_Task_.
Could you show all lines in the entries below that contain the string "charge"?

##############################

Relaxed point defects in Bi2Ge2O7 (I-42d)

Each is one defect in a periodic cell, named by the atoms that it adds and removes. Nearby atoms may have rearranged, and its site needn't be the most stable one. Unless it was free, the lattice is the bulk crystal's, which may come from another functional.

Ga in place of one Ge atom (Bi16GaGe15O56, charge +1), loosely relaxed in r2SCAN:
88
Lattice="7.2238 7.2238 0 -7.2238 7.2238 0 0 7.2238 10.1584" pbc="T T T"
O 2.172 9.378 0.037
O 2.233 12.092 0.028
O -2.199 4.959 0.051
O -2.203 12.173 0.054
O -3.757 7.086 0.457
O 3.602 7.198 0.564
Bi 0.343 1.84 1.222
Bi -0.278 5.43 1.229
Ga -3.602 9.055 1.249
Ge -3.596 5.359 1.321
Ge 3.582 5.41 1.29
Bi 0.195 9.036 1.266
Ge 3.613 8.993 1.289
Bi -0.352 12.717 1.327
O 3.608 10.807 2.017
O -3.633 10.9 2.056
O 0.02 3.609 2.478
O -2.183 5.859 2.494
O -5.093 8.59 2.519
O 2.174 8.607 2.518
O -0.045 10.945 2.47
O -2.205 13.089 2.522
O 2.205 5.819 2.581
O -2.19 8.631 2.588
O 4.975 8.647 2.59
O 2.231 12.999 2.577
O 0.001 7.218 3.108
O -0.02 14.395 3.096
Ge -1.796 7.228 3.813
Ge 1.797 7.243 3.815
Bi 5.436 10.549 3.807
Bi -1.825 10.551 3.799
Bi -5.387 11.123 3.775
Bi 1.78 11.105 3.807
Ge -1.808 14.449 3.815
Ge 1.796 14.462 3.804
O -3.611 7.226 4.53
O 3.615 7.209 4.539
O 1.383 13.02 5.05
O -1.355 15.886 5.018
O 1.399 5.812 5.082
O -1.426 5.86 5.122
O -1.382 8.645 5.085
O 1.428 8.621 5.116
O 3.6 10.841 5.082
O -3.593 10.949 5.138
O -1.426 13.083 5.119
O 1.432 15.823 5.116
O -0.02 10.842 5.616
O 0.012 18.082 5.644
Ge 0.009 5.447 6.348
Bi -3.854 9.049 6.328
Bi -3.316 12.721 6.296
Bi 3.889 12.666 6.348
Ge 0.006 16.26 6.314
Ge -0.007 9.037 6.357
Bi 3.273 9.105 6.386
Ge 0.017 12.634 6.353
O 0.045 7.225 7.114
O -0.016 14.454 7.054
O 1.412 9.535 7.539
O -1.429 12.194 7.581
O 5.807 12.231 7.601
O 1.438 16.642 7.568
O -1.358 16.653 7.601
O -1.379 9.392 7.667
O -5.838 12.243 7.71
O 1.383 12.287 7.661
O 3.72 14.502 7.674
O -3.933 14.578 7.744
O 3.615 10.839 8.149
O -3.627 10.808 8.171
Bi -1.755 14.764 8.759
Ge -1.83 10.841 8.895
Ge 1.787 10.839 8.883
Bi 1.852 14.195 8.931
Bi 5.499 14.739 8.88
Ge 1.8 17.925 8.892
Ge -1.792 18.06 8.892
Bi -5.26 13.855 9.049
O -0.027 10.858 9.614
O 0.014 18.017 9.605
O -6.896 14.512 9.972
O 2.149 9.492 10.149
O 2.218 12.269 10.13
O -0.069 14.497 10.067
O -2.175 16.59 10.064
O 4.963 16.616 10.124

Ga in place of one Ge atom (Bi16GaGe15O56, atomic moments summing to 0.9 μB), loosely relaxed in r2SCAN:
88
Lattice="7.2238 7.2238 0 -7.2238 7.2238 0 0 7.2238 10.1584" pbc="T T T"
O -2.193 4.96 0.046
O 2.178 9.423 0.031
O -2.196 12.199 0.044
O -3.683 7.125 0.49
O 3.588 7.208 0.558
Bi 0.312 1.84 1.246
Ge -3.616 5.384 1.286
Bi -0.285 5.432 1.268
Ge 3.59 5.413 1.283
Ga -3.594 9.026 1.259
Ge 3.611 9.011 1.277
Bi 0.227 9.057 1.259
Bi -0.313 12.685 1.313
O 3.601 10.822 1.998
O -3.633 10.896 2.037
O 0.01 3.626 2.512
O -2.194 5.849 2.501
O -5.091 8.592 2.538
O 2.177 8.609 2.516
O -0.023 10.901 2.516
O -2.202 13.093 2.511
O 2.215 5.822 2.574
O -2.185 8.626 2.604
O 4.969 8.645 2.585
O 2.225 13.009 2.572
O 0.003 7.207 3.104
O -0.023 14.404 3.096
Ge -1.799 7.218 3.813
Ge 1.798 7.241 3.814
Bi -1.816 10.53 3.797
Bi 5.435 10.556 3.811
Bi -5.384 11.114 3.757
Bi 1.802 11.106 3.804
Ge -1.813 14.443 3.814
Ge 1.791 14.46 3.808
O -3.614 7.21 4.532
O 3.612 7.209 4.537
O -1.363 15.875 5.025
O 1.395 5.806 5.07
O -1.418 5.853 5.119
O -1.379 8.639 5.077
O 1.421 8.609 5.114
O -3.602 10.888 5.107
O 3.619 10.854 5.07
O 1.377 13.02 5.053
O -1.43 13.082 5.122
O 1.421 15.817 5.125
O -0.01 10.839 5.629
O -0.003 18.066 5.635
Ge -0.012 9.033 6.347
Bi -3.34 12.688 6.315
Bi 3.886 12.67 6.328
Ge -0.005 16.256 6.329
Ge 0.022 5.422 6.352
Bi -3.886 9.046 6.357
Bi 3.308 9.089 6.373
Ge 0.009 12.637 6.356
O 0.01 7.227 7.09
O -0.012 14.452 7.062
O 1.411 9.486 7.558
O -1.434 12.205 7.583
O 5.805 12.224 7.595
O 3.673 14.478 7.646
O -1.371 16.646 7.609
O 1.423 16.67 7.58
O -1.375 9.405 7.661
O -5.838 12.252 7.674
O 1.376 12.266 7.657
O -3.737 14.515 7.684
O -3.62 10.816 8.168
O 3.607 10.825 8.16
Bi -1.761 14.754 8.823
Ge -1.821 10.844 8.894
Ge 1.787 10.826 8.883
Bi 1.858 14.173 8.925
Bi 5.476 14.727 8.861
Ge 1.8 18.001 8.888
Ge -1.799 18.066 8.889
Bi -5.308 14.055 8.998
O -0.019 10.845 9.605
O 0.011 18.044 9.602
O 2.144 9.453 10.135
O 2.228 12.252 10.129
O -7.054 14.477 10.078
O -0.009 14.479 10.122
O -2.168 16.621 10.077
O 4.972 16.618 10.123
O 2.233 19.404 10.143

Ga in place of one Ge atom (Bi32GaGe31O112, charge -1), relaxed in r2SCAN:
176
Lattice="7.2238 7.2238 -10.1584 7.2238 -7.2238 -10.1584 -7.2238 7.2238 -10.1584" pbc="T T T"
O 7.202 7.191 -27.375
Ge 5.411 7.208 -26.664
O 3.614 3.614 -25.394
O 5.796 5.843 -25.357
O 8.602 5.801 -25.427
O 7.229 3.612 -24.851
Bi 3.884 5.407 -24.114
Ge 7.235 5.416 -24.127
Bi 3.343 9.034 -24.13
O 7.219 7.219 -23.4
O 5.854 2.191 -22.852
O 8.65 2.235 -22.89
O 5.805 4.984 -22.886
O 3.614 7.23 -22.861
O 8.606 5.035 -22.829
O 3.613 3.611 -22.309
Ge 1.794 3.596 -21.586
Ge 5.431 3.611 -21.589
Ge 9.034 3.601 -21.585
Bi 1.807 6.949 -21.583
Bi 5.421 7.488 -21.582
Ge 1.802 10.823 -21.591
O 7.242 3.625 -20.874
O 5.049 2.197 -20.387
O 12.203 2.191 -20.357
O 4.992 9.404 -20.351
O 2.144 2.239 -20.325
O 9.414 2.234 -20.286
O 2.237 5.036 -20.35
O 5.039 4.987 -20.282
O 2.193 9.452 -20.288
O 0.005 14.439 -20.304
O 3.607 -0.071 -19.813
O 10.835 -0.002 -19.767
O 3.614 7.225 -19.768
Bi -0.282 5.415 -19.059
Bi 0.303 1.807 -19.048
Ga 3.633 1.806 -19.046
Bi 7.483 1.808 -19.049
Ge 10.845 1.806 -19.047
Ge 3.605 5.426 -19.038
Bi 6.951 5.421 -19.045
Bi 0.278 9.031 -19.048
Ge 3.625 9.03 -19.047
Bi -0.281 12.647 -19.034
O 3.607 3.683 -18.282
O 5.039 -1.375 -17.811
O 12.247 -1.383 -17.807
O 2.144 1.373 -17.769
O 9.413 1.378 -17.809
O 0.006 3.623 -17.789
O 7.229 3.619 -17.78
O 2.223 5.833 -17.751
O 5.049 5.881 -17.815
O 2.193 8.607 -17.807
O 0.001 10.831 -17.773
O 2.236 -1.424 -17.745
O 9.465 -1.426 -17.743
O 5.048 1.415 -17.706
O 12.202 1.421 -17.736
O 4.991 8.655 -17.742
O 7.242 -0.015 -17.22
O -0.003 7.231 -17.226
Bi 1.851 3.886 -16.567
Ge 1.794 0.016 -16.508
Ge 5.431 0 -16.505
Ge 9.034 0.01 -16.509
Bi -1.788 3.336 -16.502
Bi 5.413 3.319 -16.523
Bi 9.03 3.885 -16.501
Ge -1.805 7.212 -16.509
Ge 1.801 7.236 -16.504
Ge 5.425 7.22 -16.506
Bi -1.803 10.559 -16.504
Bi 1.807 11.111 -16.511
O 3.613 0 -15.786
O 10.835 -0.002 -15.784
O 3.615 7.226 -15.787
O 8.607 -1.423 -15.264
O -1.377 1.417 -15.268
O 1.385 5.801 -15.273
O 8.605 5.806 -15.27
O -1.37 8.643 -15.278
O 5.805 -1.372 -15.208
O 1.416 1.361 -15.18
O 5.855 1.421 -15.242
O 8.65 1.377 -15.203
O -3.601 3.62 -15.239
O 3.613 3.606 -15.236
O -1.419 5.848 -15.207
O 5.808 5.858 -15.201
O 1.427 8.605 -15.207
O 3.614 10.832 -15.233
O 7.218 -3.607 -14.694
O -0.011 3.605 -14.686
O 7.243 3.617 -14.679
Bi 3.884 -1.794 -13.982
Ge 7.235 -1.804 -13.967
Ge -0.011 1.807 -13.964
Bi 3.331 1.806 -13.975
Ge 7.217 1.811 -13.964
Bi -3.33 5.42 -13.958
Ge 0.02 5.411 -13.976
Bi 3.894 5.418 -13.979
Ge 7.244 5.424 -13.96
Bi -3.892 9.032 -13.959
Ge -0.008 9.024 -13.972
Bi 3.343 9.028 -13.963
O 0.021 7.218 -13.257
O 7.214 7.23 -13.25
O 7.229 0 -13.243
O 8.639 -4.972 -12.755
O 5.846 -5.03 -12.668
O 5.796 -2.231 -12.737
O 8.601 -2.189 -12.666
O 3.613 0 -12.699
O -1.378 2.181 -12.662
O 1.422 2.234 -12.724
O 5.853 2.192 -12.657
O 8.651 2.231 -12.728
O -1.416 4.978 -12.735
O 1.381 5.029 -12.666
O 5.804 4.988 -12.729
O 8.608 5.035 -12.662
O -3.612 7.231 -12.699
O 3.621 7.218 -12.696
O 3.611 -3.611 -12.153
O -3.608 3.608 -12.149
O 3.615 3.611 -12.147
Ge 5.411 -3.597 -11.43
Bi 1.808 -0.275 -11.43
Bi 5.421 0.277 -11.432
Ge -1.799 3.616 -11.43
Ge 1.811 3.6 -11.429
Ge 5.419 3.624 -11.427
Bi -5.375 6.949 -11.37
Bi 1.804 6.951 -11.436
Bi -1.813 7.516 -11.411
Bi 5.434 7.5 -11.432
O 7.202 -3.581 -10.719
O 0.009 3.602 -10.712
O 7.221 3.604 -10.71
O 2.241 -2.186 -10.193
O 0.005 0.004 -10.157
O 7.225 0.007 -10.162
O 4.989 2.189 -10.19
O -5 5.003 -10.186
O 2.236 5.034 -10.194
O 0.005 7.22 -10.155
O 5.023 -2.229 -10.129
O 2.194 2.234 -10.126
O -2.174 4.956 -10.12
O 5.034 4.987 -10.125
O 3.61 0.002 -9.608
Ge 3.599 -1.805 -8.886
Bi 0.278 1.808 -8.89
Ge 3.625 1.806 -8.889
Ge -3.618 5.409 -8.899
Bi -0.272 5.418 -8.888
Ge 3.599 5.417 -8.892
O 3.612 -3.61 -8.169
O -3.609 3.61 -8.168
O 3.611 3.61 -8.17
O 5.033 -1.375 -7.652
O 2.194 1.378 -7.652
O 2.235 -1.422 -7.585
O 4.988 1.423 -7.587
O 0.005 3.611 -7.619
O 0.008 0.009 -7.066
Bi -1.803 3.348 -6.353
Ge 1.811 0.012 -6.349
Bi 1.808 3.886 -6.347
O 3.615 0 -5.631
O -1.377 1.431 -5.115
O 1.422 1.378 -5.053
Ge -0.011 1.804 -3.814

##############################

_Answer to this task_.
Ga in place of one Ge atom (Bi16GaGe15O56, charge +1), loosely relaxed in r2SCAN:
Ga in place of one Ge atom (Bi32GaGe31O112, charge -1), relaxed in r2SCAN:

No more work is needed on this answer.